### [What to work on]
Nothing is needed except the lines below that run from the one with "DFT results" through the one with "At the r²SCAN+rVV10 level, a gain peak (mostly the rock", repeated exactly.

··· Records to process ···

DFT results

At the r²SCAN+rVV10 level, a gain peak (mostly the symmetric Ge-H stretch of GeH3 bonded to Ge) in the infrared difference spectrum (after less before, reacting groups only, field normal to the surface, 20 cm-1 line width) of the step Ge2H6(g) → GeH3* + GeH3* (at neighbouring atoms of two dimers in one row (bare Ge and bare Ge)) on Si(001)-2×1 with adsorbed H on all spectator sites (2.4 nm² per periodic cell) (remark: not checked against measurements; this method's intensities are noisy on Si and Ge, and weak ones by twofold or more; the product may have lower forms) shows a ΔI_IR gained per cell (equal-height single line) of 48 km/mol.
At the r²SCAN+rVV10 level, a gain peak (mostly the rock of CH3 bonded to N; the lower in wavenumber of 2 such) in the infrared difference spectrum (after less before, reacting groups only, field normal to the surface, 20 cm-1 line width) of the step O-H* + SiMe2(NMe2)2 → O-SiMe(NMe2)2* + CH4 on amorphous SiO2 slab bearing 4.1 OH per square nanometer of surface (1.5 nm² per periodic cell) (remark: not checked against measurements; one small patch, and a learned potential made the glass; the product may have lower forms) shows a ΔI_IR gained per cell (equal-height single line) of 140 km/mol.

···
··· Records to process ···

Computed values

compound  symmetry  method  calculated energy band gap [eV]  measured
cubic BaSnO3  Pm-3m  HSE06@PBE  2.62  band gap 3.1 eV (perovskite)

···

### [Answer space]
DFT results

At the r²SCAN+rVV10 level, a gain peak (mostly the symmetric Ge-H stretch of GeH3 bonded to Ge) in the infrared difference spectrum (after less before, reacting groups only, field normal to the surface, 20 cm-1 line width) of the step Ge2H6(g) → GeH3* + GeH3* (at neighbouring atoms of two dimers in one row (bare Ge and bare Ge)) on Si(001)-2×1 with adsorbed H on all spectator sites (2.4 nm² per periodic cell) (remark: not checked against measurements; this method's intensities are noisy on Si and Ge, and weak ones by twofold or more; the product may have lower forms) shows a ΔI_IR gained per cell (equal-height single line) of 48 km/mol.
At the r²SCAN+rVV10 level, a gain peak (mostly the rock of CH3 bonded to N; the lower in wavenumber of 2 such) in the infrared difference spectrum (after less before, reacting groups only, field normal to the surface, 20 cm-1 line width) of the step O-H* + SiMe2(NMe2)2 → O-SiMe(NMe2)2* + CH4 on amorphous SiO2 slab bearing 4.1 OH per square nanometer of surface (1.5 nm² per periodic cell) (remark: not checked against measurements; one small patch, and a learned potential made the glass; the product may have lower forms) shows a ΔI_IR gained per cell (equal-height single line) of 140 km/mol.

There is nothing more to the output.